• [WORK TO BE COMPLETED]:
Only one portion of the data is to be written out: from the line bearing "ML-r²SCAN+rVV10 with HSE06 band edges predicts that monolayer" through the line bearing "ML-r²SCAN+rVV10 with HSE06 band edges predicts that ML Bi₂Se₃". Write it exactly as it appears.

• [MATERIALS PROVIDED]:
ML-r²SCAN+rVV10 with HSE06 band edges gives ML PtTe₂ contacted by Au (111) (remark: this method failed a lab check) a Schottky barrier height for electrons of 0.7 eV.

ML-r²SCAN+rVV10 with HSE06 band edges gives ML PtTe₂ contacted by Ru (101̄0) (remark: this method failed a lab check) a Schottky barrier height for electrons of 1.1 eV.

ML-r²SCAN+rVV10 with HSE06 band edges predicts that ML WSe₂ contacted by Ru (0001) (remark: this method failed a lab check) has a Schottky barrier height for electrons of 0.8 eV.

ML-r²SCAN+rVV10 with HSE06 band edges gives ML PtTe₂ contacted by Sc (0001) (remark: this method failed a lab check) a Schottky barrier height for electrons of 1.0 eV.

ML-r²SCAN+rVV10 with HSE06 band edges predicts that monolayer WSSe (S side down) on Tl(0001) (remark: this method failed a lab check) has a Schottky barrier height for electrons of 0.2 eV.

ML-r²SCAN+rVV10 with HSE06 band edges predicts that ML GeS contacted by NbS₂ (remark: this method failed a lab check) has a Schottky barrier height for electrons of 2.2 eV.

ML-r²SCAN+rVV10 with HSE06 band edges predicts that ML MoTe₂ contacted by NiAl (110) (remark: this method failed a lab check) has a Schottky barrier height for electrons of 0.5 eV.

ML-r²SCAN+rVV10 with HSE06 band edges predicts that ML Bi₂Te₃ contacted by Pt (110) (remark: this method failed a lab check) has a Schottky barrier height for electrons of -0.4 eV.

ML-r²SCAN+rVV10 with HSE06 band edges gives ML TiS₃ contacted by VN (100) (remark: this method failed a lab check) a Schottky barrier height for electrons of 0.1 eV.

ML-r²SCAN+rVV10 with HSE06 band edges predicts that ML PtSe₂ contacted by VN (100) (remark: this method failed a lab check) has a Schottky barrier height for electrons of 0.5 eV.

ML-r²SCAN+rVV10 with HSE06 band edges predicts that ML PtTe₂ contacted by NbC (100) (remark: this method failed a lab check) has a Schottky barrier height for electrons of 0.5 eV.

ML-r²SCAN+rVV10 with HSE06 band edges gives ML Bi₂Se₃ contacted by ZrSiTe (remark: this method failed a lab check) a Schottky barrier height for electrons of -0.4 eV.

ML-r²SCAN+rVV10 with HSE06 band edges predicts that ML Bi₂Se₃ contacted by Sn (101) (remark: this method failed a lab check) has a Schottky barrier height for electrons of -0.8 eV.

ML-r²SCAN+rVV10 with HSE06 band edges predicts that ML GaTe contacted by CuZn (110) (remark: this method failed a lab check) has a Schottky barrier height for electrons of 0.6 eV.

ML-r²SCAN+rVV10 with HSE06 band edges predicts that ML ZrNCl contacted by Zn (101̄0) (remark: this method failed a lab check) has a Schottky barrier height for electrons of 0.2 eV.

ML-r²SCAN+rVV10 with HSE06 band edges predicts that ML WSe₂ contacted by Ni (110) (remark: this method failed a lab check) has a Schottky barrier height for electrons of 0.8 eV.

• [ANSWER TO THIS PROBLEM]:
ML-r²SCAN+rVV10 with HSE06 band edges predicts that monolayer WSSe (S side down) on Tl(0001) (remark: this method failed a lab check) has a Schottky barrier height for electrons of 0.2 eV.

ML-r²SCAN+rVV10 with HSE06 band edges predicts that ML GeS contacted by NbS₂ (remark: this method failed a lab check) has a Schottky barrier height for electrons of 2.2 eV.

ML-r²SCAN+rVV10 with HSE06 band edges predicts that ML MoTe₂ contacted by NiAl (110) (remark: this method failed a lab check) has a Schottky barrier height for electrons of 0.5 eV.

ML-r²SCAN+rVV10 with HSE06 band edges predicts that ML Bi₂Te₃ contacted by Pt (110) (remark: this method failed a lab check) has a Schottky barrier height for electrons of -0.4 eV.

ML-r²SCAN+rVV10 with HSE06 band edges gives ML TiS₃ contacted by VN (100) (remark: this method failed a lab check) a Schottky barrier height for electrons of 0.1 eV.

ML-r²SCAN+rVV10 with HSE06 band edges predicts that ML PtSe₂ contacted by VN (100) (remark: this method failed a lab check) has a Schottky barrier height for electrons of 0.5 eV.

ML-r²SCAN+rVV10 with HSE06 band edges predicts that ML PtTe₂ contacted by NbC (100) (remark: this method failed a lab check) has a Schottky barrier height for electrons of 0.5 eV.

ML-r²SCAN+rVV10 with HSE06 band edges gives ML Bi₂Se₃ contacted by ZrSiTe (remark: this method failed a lab check) a Schottky barrier height for electrons of -0.4 eV.

ML-r²SCAN+rVV10 with HSE06 band edges predicts that ML Bi₂Se₃ contacted by Sn (101) (remark: this method failed a lab check) has a Schottky barrier height for electrons of -0.8 eV.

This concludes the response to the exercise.